### Exercise
Give the number of lines in the records below that contain the word "Cmcm". State only that number.

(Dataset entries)

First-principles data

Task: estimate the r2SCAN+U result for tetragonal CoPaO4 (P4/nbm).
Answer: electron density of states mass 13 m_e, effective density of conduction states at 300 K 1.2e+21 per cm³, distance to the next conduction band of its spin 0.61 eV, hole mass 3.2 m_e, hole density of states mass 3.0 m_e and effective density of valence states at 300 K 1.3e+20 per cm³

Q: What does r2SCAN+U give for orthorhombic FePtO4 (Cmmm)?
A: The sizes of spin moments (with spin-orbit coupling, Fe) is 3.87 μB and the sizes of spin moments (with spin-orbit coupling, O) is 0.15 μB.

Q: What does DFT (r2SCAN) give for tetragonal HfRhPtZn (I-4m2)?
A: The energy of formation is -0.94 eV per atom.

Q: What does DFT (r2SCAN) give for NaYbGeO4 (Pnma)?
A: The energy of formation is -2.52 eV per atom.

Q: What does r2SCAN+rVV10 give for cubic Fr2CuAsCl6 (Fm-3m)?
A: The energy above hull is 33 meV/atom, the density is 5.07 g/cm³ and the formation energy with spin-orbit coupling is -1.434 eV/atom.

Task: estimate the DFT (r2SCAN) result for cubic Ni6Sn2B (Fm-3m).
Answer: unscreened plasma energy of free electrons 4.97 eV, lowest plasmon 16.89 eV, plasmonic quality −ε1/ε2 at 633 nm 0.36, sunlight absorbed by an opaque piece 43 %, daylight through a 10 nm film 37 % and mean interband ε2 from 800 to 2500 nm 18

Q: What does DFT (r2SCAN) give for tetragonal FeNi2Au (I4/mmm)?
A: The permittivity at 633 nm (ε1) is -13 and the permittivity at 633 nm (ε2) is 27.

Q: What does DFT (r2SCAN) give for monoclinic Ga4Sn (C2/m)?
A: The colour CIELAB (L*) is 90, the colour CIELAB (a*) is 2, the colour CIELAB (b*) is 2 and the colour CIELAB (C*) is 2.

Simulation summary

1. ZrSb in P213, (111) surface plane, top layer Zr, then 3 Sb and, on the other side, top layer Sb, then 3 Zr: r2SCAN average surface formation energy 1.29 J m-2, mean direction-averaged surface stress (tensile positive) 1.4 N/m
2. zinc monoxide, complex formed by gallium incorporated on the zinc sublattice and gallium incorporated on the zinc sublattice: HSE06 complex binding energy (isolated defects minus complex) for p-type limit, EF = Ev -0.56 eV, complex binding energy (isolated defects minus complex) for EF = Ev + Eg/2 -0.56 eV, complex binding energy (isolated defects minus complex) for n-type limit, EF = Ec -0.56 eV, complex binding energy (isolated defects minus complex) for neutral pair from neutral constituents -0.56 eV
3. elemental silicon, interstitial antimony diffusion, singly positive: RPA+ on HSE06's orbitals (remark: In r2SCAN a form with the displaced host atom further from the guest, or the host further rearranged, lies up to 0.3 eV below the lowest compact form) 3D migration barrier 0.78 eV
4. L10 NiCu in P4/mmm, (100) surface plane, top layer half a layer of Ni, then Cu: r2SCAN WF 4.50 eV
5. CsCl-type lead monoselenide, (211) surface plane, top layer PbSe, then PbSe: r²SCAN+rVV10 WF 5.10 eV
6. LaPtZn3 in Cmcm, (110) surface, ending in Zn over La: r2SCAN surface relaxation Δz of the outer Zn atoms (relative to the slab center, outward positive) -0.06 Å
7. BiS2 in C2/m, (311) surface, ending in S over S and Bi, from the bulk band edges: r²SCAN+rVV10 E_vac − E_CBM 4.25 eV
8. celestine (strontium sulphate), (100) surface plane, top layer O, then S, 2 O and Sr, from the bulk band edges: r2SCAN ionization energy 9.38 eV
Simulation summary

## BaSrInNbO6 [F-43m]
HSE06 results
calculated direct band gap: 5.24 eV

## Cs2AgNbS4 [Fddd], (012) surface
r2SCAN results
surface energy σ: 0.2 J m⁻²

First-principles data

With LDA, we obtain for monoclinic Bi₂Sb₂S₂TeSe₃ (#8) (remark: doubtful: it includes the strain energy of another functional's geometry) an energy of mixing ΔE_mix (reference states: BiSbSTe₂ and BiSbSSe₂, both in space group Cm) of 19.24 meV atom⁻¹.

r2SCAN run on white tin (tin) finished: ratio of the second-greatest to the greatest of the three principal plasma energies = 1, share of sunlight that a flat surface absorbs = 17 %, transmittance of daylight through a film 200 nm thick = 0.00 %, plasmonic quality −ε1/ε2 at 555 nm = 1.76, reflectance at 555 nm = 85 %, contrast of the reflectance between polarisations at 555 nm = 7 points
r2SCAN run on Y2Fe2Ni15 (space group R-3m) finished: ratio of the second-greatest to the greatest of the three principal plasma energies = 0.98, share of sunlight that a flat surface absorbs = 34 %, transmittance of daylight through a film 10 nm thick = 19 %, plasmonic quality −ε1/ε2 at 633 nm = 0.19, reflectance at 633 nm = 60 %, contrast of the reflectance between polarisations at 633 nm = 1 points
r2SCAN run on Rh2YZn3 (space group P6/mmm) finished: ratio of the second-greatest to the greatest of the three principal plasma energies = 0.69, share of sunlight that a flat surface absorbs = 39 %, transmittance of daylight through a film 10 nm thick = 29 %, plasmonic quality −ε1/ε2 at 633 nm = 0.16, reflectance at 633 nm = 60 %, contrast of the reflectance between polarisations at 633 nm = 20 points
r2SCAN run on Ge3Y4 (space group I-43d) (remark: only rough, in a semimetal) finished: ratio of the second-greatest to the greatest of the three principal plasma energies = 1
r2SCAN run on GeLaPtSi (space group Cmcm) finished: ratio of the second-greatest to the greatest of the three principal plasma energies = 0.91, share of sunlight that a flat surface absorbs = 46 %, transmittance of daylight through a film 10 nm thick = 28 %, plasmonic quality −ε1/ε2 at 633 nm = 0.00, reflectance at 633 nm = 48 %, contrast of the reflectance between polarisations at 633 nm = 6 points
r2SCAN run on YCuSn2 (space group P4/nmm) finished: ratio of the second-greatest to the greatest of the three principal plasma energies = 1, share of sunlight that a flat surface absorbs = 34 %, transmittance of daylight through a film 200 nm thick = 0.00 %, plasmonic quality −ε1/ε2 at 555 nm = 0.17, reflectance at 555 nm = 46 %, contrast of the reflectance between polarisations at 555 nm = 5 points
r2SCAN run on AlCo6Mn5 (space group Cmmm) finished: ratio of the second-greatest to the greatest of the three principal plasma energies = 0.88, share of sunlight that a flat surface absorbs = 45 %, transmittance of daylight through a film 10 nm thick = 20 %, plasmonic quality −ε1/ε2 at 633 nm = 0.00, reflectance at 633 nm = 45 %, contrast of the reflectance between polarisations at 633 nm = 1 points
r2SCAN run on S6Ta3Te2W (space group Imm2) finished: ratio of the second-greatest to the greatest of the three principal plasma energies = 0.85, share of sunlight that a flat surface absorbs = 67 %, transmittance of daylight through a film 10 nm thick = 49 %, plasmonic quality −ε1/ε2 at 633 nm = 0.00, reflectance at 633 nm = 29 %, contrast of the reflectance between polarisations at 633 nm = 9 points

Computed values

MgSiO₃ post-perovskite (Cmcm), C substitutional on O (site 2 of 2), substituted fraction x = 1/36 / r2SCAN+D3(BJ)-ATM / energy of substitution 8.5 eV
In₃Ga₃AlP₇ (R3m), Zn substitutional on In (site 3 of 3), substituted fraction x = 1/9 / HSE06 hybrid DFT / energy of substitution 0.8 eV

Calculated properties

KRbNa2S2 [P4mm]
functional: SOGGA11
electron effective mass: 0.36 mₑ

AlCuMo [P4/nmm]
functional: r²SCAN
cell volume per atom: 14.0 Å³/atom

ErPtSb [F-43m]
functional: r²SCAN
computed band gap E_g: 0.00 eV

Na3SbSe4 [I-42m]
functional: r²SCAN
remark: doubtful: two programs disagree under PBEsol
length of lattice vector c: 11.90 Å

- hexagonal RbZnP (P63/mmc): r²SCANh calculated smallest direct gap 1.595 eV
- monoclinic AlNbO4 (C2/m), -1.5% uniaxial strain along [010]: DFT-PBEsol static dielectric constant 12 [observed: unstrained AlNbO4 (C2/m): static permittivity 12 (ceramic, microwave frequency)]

---

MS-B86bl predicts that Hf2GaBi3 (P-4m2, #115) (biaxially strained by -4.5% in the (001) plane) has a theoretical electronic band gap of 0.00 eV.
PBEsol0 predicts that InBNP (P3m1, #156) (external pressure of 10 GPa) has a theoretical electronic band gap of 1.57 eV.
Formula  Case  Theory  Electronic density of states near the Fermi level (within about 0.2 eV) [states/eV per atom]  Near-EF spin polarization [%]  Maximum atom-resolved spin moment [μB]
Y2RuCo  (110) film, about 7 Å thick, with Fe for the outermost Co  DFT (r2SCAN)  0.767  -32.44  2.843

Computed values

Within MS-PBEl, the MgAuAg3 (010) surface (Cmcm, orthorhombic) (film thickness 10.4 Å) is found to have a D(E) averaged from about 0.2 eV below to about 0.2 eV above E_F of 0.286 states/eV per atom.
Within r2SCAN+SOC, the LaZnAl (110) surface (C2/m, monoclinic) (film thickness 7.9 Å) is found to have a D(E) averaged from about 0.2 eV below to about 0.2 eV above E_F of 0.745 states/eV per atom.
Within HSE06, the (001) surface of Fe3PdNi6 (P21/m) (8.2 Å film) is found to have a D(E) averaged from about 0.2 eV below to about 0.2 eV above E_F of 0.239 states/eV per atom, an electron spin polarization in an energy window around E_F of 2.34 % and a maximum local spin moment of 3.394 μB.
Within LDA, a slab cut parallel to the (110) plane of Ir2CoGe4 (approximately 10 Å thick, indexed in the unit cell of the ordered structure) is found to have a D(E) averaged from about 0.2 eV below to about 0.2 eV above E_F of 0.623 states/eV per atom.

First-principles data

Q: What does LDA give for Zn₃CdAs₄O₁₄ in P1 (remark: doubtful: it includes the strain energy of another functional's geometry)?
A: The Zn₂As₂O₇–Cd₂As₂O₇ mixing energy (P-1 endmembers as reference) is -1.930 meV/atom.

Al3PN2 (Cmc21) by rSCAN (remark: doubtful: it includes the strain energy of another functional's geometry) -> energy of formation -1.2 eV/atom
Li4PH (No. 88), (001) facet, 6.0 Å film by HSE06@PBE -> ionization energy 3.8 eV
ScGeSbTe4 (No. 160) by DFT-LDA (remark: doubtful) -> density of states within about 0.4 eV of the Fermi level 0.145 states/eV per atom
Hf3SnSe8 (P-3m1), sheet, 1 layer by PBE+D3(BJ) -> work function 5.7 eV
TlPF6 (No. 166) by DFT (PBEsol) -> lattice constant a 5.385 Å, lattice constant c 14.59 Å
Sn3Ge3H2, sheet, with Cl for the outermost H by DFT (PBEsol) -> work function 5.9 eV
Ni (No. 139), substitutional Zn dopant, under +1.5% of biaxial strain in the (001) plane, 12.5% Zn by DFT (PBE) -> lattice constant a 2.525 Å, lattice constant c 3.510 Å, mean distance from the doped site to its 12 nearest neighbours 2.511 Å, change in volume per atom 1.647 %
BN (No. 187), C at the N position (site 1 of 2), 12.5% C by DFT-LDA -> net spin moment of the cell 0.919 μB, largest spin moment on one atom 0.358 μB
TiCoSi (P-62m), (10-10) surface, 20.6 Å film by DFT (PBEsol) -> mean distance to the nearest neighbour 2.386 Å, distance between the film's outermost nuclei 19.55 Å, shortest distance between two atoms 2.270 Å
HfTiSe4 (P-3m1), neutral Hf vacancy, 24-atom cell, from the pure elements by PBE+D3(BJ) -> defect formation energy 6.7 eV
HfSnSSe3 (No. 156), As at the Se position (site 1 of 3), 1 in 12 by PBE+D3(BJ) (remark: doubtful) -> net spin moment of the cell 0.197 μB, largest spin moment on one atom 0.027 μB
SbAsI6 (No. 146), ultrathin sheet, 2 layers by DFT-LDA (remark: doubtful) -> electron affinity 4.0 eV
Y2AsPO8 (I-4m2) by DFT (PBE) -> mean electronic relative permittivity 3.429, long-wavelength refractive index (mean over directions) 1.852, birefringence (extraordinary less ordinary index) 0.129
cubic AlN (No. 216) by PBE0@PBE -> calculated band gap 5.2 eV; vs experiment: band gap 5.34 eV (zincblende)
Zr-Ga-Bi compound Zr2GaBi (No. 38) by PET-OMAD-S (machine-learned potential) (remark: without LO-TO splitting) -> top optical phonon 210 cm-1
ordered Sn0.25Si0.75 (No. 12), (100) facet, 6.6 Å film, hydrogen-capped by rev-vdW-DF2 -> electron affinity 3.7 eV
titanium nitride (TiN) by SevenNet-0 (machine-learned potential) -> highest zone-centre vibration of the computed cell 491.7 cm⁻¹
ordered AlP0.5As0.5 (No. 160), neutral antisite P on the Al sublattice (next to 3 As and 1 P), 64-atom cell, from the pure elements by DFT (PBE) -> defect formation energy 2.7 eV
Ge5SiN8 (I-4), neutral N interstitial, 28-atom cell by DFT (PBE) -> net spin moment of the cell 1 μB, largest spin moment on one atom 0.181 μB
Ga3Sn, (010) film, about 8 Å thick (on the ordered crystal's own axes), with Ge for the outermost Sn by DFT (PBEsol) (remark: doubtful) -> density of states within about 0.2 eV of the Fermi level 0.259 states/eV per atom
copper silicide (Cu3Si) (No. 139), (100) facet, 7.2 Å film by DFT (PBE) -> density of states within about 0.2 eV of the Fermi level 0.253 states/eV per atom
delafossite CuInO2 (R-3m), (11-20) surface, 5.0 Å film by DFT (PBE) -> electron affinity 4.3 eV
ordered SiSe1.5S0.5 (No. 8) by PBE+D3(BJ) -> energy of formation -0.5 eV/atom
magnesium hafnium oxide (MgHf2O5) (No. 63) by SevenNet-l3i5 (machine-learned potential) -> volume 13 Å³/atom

### Written response
4